# Exercise goal
Collect every line below that contains the word "splitting".

*** Material supplied Section Begins ***

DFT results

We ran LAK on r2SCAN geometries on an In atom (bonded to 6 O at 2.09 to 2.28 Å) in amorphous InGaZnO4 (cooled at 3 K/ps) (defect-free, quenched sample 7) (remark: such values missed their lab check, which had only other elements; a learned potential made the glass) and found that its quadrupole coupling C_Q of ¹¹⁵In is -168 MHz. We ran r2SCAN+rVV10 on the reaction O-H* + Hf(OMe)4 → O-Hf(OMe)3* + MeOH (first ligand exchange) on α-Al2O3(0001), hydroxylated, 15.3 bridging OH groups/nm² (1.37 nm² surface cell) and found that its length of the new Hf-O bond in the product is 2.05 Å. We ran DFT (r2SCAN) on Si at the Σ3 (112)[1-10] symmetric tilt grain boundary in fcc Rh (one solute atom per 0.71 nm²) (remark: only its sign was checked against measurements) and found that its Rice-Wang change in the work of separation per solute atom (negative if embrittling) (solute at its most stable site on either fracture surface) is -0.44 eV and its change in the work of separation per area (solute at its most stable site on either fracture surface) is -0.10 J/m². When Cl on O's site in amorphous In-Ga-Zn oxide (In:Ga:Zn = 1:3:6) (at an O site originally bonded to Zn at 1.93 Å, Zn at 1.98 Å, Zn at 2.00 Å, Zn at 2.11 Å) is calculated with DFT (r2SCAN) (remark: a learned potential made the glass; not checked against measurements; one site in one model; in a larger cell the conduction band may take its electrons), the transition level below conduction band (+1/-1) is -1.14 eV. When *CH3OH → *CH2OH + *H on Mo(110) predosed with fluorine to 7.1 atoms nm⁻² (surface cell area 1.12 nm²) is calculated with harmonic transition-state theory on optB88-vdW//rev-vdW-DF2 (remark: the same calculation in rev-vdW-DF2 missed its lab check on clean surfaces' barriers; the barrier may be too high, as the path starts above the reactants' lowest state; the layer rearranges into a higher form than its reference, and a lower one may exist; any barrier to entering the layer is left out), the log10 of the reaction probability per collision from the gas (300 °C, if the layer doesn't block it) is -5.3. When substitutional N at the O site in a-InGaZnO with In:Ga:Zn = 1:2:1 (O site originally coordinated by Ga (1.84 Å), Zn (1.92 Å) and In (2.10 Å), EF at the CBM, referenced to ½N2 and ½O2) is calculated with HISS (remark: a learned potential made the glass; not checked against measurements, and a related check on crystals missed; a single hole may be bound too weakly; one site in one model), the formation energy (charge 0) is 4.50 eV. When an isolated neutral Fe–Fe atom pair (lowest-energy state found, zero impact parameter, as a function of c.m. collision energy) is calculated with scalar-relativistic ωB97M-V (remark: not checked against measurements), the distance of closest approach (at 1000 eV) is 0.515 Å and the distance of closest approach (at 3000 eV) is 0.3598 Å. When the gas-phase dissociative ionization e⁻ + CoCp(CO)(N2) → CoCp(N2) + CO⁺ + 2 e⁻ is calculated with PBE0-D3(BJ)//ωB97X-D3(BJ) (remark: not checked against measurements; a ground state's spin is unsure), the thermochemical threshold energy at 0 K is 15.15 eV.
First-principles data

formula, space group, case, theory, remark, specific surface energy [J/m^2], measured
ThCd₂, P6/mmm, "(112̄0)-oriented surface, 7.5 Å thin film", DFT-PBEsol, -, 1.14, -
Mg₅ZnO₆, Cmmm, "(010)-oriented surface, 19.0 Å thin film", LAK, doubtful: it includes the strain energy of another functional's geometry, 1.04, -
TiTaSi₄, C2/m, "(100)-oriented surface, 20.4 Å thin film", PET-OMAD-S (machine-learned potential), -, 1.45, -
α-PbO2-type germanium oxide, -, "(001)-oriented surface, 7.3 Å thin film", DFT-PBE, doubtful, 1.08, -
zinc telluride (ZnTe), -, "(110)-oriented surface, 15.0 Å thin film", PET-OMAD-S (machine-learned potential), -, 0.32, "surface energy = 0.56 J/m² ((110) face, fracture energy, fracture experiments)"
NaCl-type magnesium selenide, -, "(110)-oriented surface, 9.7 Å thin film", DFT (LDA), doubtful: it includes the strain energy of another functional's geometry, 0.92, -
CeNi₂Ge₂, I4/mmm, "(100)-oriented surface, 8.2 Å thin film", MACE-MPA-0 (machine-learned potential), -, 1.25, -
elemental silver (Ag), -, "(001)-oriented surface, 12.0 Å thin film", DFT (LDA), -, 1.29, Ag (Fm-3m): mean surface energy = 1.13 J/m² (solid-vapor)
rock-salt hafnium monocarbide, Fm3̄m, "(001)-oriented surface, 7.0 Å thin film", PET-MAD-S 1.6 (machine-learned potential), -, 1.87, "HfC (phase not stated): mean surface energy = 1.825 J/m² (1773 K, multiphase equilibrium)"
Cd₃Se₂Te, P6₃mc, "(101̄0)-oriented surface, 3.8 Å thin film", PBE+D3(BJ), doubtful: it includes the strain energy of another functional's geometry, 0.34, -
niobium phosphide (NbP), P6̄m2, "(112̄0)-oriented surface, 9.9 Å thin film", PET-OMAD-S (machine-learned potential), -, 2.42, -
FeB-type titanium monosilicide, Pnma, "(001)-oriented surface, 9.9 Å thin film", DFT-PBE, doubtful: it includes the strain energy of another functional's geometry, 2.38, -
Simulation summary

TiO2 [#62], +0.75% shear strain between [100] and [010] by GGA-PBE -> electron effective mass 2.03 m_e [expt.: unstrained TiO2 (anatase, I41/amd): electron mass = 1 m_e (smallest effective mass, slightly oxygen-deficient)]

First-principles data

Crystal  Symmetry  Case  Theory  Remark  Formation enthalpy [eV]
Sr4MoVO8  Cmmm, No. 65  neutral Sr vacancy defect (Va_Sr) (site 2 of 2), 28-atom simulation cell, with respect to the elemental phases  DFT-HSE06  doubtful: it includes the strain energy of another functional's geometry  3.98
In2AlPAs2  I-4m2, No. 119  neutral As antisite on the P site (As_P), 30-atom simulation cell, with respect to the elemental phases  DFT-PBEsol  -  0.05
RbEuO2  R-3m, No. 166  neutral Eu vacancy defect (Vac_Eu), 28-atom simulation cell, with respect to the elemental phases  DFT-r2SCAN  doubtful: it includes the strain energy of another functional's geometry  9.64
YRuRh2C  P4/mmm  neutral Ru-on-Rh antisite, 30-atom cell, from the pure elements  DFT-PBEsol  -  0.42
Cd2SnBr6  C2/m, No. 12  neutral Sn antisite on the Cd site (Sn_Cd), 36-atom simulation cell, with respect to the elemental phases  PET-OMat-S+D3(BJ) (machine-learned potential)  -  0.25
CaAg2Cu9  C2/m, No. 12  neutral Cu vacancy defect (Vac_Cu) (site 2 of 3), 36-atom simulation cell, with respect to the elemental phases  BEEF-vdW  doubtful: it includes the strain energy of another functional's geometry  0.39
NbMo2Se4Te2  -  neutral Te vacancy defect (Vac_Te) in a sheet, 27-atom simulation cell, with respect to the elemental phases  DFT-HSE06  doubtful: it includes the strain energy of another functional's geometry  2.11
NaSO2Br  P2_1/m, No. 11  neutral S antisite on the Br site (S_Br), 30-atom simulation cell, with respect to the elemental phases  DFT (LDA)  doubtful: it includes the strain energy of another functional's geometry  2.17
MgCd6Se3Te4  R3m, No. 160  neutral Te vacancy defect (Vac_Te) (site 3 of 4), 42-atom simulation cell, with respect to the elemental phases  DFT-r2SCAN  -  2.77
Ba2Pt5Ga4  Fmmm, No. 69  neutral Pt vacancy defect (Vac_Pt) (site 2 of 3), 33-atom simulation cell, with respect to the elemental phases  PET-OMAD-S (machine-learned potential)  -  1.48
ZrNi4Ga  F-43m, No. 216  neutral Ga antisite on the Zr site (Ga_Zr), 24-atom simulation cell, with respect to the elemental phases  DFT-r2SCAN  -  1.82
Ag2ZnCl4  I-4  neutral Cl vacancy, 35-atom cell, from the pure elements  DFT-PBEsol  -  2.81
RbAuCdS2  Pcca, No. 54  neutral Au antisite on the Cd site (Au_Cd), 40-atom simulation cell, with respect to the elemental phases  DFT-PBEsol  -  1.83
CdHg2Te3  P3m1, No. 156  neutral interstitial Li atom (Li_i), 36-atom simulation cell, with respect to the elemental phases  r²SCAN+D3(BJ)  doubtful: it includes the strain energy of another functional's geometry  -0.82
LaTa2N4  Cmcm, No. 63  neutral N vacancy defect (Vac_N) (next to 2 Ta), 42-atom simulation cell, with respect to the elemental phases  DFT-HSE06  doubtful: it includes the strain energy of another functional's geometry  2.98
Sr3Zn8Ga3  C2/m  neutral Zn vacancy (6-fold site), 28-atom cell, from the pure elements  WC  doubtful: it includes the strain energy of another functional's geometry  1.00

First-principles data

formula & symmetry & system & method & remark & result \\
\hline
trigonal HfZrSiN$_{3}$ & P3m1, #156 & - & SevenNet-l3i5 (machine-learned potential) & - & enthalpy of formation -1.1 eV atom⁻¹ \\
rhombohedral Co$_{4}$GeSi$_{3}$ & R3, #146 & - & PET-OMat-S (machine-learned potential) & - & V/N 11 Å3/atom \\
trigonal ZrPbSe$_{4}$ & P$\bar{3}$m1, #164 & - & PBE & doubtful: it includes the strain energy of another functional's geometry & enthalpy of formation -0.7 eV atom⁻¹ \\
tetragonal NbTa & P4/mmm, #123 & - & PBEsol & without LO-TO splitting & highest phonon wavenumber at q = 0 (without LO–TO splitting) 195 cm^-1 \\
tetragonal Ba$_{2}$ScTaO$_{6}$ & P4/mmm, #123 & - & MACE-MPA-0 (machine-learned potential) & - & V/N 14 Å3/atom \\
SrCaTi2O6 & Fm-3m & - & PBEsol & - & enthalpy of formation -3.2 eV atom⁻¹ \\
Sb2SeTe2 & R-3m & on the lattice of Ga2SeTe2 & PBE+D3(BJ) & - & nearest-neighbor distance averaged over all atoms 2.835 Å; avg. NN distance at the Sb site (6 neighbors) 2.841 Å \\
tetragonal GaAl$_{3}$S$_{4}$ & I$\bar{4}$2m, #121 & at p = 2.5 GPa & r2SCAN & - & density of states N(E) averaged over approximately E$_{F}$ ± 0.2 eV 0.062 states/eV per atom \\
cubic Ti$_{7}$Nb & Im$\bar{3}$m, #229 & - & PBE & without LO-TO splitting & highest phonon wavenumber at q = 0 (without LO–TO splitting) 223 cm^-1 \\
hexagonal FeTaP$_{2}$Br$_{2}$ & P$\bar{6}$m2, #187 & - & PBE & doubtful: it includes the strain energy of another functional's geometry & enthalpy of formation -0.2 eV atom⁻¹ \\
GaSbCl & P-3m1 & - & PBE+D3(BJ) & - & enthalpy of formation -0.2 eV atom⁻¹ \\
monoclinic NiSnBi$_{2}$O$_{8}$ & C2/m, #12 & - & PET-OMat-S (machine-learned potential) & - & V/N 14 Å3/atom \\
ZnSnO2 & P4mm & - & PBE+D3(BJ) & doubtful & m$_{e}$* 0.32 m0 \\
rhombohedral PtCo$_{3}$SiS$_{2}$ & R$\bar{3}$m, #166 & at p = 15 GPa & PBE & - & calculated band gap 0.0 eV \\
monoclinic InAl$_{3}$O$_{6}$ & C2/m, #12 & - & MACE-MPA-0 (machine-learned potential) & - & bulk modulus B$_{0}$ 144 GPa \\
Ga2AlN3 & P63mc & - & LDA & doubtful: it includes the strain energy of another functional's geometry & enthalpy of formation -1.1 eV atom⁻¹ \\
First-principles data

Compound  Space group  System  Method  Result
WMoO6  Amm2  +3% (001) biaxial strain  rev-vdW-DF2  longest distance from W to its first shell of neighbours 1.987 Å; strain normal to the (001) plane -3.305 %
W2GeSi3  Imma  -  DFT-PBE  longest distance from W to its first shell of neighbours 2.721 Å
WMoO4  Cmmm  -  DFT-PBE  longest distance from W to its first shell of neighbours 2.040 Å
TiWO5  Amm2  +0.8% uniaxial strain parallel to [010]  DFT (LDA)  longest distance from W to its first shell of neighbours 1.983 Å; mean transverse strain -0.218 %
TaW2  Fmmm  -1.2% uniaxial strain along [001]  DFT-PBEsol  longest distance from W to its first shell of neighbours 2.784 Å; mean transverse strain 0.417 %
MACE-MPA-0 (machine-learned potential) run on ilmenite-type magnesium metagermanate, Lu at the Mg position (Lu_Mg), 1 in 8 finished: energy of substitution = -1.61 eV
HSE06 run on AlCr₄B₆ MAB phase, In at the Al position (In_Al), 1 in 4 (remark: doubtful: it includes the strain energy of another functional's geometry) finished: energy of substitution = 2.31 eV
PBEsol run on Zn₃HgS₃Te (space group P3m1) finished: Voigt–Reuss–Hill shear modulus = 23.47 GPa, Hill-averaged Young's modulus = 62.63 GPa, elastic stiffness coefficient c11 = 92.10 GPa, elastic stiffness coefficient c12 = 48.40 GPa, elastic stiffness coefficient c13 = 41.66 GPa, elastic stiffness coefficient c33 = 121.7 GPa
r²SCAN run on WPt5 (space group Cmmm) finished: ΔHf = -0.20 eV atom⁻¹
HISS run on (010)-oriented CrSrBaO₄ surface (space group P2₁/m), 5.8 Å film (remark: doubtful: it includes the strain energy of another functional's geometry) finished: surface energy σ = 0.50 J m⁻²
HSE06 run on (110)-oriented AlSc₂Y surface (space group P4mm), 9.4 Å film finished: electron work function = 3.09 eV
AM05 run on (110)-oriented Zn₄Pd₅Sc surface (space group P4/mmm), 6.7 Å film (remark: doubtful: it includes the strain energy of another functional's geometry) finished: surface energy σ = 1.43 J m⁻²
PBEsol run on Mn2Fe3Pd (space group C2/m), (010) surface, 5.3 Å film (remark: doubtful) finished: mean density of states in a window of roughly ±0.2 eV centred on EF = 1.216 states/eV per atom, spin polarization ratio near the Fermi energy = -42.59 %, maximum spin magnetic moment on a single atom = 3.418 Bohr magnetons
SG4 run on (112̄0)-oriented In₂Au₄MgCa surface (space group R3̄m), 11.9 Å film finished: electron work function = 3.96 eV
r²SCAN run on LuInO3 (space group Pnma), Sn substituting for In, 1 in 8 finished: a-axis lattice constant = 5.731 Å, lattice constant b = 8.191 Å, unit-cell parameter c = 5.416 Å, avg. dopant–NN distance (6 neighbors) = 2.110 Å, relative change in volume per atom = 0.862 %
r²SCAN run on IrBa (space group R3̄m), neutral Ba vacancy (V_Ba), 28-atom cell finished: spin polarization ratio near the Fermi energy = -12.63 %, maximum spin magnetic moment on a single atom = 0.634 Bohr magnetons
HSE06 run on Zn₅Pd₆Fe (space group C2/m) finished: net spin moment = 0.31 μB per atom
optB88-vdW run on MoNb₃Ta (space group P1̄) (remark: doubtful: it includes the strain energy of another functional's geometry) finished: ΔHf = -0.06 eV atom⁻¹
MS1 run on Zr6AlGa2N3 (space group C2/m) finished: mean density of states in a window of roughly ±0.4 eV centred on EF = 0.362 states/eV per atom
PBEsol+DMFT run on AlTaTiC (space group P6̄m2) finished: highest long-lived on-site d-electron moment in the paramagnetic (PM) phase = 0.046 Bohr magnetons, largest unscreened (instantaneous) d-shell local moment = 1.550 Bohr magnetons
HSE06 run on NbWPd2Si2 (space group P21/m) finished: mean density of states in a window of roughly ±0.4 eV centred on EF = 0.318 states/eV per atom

*** Material supplied Section Ends ***

# Your solution
tetragonal NbTa & P4/mmm, #123 & - & PBEsol & without LO-TO splitting & highest phonon wavenumber at q = 0 (without LO–TO splitting) 195 cm^-1 \\
cubic Ti$_{7}$Nb & Im$\bar{3}$m, #229 & - & PBE & without LO-TO splitting & highest phonon wavenumber at q = 0 (without LO–TO splitting) 223 cm^-1 \\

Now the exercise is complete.